→ **What you have to do**:
When a line of the entries contains the word "cubic", report that line.

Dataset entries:
DFT results

With SCAN, we obtain for Nb$_3$Zn (Pm-3m, cubic) (in the unit cell of Zr$_3$Zn) a N(E) within ~0.2 eV of E$_F$ of 1.526 states/eV per atom and an average band velocity magnitude at E$_F$ of 2.711 10⁵ m/s.
Calculations on CsNCO (R3m, rhombohedral) with vdW-DF2 yield an E$_f$ of -1.20 eV per atom.
With HSEsol+SOC, we obtain for La$_2$NiZnC (P4/mmm, tetragonal) a theoretical electronic band gap of 0.00 eV.
Calculations on Zr2RuZn (P4/mmm) with HSE06 yield an atomic volume of 17.8 Å³ per atom.
With PBEsol, we obtain for Nb$_{10}$CoRh (C2/m, monoclinic) a N(E) within ~0.4 eV of E$_F$ of 0.915 states/eV per atom.
Calculations on RbZnAuS$_2$ (Cmme, orthorhombic) with HSE06 yield a theoretical direct band gap of 2.821 eV.
With LDA, we obtain for LaSc$_3$N$_4$ (P-43m, cubic) (in the unit cell of YSc$_3$N$_4$) a theoretical electronic band gap of 2.06 eV.
With PBEsol, we obtain for Sn$_3$Pb$_5$ (P-43m, cubic) a N(E) within ~0.2 eV of E$_F$ of 0.195 states/eV per atom.
With r²SCAN+D3(BJ), we obtain for CsLuTe$_2$ (R-3m, rhombohedral) a theoretical electronic band gap of 1.65 eV.
With rVV10, we obtain for HgHBr (P1, triclinic) an E$_f$ of -0.33 eV per atom.
Calculations on Cs2SnCl3I (I4mm) with WC yield a theoretical direct band gap of 1.488 eV.
Calculations on ScAuO2 (R-3m) with PET-OMAD-S (machine-learned potential) yield a G$_{VRH}$ of 38.85 GPa, an E$_{Hill}$ of 107.2 GPa, an elastic constant C$_{11}$ of 204.8 GPa, an elastic constant C$_{12}$ of 81.20 GPa, an elastic constant C$_{13}$ of 115.5 GPa and an elastic constant C$_{33}$ of 373.1 GPa.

→ **Solved problem**:
With SCAN, we obtain for Nb$_3$Zn (Pm-3m, cubic) (in the unit cell of Zr$_3$Zn) a N(E) within ~0.2 eV of E$_F$ of 1.526 states/eV per atom and an average band velocity magnitude at E$_F$ of 2.711 10⁵ m/s.
With LDA, we obtain for LaSc$_3$N$_4$ (P-43m, cubic) (in the unit cell of YSc$_3$N$_4$) a theoretical electronic band gap of 2.06 eV.
With PBEsol, we obtain for Sn$_3$Pb$_5$ (P-43m, cubic) a N(E) within ~0.2 eV of E$_F$ of 0.195 states/eV per atom.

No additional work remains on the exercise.